Problem description = Reprint the entries without altering anything.

============================================================

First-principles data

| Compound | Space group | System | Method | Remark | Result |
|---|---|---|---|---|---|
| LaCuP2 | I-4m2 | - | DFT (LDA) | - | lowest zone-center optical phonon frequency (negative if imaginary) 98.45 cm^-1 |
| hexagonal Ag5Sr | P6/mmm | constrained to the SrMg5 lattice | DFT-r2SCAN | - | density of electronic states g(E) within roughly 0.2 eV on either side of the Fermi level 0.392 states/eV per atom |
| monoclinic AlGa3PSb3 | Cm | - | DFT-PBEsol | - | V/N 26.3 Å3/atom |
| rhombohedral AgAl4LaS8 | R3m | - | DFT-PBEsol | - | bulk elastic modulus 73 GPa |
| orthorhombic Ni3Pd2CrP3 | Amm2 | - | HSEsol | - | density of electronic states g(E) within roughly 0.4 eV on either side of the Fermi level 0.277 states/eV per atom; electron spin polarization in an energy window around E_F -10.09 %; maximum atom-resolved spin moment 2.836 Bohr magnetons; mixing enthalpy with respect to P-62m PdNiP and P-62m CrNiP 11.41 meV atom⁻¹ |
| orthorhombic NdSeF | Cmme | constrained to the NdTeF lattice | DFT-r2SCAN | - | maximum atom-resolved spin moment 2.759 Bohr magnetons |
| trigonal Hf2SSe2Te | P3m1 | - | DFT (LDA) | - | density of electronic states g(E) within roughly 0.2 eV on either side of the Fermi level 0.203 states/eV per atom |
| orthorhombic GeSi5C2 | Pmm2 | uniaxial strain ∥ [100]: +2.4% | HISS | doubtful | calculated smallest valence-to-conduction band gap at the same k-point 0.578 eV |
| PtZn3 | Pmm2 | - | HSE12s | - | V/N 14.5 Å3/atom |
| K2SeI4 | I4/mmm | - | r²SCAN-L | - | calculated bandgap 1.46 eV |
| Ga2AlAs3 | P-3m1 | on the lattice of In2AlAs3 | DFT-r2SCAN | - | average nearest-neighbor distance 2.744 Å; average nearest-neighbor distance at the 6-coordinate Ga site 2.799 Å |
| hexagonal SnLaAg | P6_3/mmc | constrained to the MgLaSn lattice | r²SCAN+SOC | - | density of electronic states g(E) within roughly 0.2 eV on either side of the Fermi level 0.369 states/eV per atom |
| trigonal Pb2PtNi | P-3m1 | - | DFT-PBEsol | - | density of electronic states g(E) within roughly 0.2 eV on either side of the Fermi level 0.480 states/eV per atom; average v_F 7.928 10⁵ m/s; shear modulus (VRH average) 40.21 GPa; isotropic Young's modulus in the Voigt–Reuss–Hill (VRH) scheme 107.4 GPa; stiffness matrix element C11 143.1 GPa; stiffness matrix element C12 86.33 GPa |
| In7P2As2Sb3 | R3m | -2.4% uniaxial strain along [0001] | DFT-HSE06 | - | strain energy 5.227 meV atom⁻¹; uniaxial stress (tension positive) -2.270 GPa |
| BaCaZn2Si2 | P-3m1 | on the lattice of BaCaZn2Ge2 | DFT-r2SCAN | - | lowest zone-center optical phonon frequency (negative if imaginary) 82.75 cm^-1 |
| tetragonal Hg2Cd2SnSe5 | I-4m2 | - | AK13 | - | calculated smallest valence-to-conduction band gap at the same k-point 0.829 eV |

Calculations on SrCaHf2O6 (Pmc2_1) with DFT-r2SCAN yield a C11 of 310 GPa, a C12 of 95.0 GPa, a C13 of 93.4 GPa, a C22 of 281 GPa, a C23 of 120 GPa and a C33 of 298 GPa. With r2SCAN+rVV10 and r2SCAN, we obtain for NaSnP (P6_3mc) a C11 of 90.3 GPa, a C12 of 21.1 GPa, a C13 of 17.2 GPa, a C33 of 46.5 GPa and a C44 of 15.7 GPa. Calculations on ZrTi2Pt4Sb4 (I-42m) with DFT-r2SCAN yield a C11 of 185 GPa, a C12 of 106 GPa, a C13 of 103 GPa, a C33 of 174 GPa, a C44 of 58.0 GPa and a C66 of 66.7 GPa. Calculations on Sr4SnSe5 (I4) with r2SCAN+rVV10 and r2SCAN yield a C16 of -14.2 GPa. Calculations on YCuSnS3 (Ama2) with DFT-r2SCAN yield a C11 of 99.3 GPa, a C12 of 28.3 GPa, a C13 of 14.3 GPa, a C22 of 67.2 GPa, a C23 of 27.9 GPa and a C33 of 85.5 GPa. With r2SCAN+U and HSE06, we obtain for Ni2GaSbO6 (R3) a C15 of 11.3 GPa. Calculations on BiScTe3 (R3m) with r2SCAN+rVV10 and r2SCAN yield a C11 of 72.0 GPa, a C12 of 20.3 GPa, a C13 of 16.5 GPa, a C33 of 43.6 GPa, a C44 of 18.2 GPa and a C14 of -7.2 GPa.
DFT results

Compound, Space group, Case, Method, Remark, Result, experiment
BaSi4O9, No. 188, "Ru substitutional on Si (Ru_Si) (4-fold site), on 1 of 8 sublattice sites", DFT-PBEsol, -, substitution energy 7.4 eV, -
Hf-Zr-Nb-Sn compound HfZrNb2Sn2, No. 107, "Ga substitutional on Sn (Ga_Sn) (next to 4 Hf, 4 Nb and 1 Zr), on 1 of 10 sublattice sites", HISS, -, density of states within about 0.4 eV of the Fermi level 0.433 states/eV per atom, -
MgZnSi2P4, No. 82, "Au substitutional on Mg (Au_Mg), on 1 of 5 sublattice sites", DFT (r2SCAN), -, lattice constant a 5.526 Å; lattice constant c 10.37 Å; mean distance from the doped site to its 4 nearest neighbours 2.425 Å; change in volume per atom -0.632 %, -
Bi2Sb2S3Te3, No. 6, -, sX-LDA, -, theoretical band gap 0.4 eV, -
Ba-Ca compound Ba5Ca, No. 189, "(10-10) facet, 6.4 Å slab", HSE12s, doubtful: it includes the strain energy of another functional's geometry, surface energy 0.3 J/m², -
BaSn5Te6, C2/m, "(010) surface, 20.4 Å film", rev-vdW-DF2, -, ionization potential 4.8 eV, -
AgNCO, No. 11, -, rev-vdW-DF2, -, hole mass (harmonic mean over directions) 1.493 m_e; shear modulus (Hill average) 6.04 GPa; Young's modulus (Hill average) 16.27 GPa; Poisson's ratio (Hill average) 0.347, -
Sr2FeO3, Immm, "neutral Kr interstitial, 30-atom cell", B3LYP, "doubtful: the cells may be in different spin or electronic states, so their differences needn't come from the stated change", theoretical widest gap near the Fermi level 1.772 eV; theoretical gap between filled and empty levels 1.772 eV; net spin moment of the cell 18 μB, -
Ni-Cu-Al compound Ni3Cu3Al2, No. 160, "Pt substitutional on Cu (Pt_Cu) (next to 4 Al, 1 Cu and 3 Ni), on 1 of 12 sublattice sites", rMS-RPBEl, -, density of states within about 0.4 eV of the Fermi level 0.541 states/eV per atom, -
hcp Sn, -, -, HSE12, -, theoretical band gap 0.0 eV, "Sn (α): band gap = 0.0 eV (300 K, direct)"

============================================================

Solution =
First-principles data

| Compound | Space group | System | Method | Remark | Result |
|---|---|---|---|---|---|
| LaCuP2 | I-4m2 | - | DFT (LDA) | - | lowest zone-center optical phonon frequency (negative if imaginary) 98.45 cm^-1 |
| hexagonal Ag5Sr | P6/mmm | constrained to the SrMg5 lattice | DFT-r2SCAN | - | density of electronic states g(E) within roughly 0.2 eV on either side of the Fermi level 0.392 states/eV per atom |
| monoclinic AlGa3PSb3 | Cm | - | DFT-PBEsol | - | V/N 26.3 Å3/atom |
| rhombohedral AgAl4LaS8 | R3m | - | DFT-PBEsol | - | bulk elastic modulus 73 GPa |
| orthorhombic Ni3Pd2CrP3 | Amm2 | - | HSEsol | - | density of electronic states g(E) within roughly 0.4 eV on either side of the Fermi level 0.277 states/eV per atom; electron spin polarization in an energy window around E_F -10.09 %; maximum atom-resolved spin moment 2.836 Bohr magnetons; mixing enthalpy with respect to P-62m PdNiP and P-62m CrNiP 11.41 meV atom⁻¹ |
| orthorhombic NdSeF | Cmme | constrained to the NdTeF lattice | DFT-r2SCAN | - | maximum atom-resolved spin moment 2.759 Bohr magnetons |
| trigonal Hf2SSe2Te | P3m1 | - | DFT (LDA) | - | density of electronic states g(E) within roughly 0.2 eV on either side of the Fermi level 0.203 states/eV per atom |
| orthorhombic GeSi5C2 | Pmm2 | uniaxial strain ∥ [100]: +2.4% | HISS | doubtful | calculated smallest valence-to-conduction band gap at the same k-point 0.578 eV |
| PtZn3 | Pmm2 | - | HSE12s | - | V/N 14.5 Å3/atom |
| K2SeI4 | I4/mmm | - | r²SCAN-L | - | calculated bandgap 1.46 eV |
| Ga2AlAs3 | P-3m1 | on the lattice of In2AlAs3 | DFT-r2SCAN | - | average nearest-neighbor distance 2.744 Å; average nearest-neighbor distance at the 6-coordinate Ga site 2.799 Å |
| hexagonal SnLaAg | P6_3/mmc | constrained to the MgLaSn lattice | r²SCAN+SOC | - | density of electronic states g(E) within roughly 0.2 eV on either side of the Fermi level 0.369 states/eV per atom |
| trigonal Pb2PtNi | P-3m1 | - | DFT-PBEsol | - | density of electronic states g(E) within roughly 0.2 eV on either side of the Fermi level 0.480 states/eV per atom; average v_F 7.928 10⁵ m/s; shear modulus (VRH average) 40.21 GPa; isotropic Young's modulus in the Voigt–Reuss–Hill (VRH) scheme 107.4 GPa; stiffness matrix element C11 143.1 GPa; stiffness matrix element C12 86.33 GPa |
| In7P2As2Sb3 | R3m | -2.4% uniaxial strain along [0001] | DFT-HSE06 | - | strain energy 5.227 meV atom⁻¹; uniaxial stress (tension positive) -2.270 GPa |
| BaCaZn2Si2 | P-3m1 | on the lattice of BaCaZn2Ge2 | DFT-r2SCAN | - | lowest zone-center optical phonon frequency (negative if imaginary) 82.75 cm^-1 |
| tetragonal Hg2Cd2SnSe5 | I-4m2 | - | AK13 | - | calculated smallest valence-to-conduction band gap at the same k-point 0.829 eV |

Calculations on SrCaHf2O6 (Pmc2_1) with DFT-r2SCAN yield a C11 of 310 GPa, a C12 of 95.0 GPa, a C13 of 93.4 GPa, a C22 of 281 GPa, a C23 of 120 GPa and a C33 of 298 GPa. With r2SCAN+rVV10 and r2SCAN, we obtain for NaSnP (P6_3mc) a C11 of 90.3 GPa, a C12 of 21.1 GPa, a C13 of 17.2 GPa, a C33 of 46.5 GPa and a C44 of 15.7 GPa. Calculations on ZrTi2Pt4Sb4 (I-42m) with DFT-r2SCAN yield a C11 of 185 GPa, a C12 of 106 GPa, a C13 of 103 GPa, a C33 of 174 GPa, a C44 of 58.0 GPa and a C66 of 66.7 GPa. Calculations on Sr4SnSe5 (I4) with r2SCAN+rVV10 and r2SCAN yield a C16 of -14.2 GPa. Calculations on YCuSnS3 (Ama2) with DFT-r2SCAN yield a C11 of 99.3 GPa, a C12 of 28.3 GPa, a C13 of 14.3 GPa, a C22 of 67.2 GPa, a C23 of 27.9 GPa and a C33 of 85.5 GPa. With r2SCAN+U and HSE06, we obtain for Ni2GaSbO6 (R3) a C15 of 11.3 GPa. Calculations on BiScTe3 (R3m) with r2SCAN+rVV10 and r2SCAN yield a C11 of 72.0 GPa, a C12 of 20.3 GPa, a C13 of 16.5 GPa, a C33 of 43.6 GPa, a C44 of 18.2 GPa and a C14 of -7.2 GPa.
DFT results

Compound, Space group, Case, Method, Remark, Result, experiment
BaSi4O9, No. 188, "Ru substitutional on Si (Ru_Si) (4-fold site), on 1 of 8 sublattice sites", DFT-PBEsol, -, substitution energy 7.4 eV, -
Hf-Zr-Nb-Sn compound HfZrNb2Sn2, No. 107, "Ga substitutional on Sn (Ga_Sn) (next to 4 Hf, 4 Nb and 1 Zr), on 1 of 10 sublattice sites", HISS, -, density of states within about 0.4 eV of the Fermi level 0.433 states/eV per atom, -
MgZnSi2P4, No. 82, "Au substitutional on Mg (Au_Mg), on 1 of 5 sublattice sites", DFT (r2SCAN), -, lattice constant a 5.526 Å; lattice constant c 10.37 Å; mean distance from the doped site to its 4 nearest neighbours 2.425 Å; change in volume per atom -0.632 %, -
Bi2Sb2S3Te3, No. 6, -, sX-LDA, -, theoretical band gap 0.4 eV, -
Ba-Ca compound Ba5Ca, No. 189, "(10-10) facet, 6.4 Å slab", HSE12s, doubtful: it includes the strain energy of another functional's geometry, surface energy 0.3 J/m², -
BaSn5Te6, C2/m, "(010) surface, 20.4 Å film", rev-vdW-DF2, -, ionization potential 4.8 eV, -
AgNCO, No. 11, -, rev-vdW-DF2, -, hole mass (harmonic mean over directions) 1.493 m_e; shear modulus (Hill average) 6.04 GPa; Young's modulus (Hill average) 16.27 GPa; Poisson's ratio (Hill average) 0.347, -
Sr2FeO3, Immm, "neutral Kr interstitial, 30-atom cell", B3LYP, "doubtful: the cells may be in different spin or electronic states, so their differences needn't come from the stated change", theoretical widest gap near the Fermi level 1.772 eV; theoretical gap between filled and empty levels 1.772 eV; net spin moment of the cell 18 μB, -
Ni-Cu-Al compound Ni3Cu3Al2, No. 160, "Pt substitutional on Cu (Pt_Cu) (next to 4 Al, 1 Cu and 3 Ni), on 1 of 12 sublattice sites", rMS-RPBEl, -, density of states within about 0.4 eV of the Fermi level 0.541 states/eV per atom, -
hcp Sn, -, -, HSE12, -, theoretical band gap 0.0 eV, "Sn (α): band gap = 0.0 eV (300 K, direct)"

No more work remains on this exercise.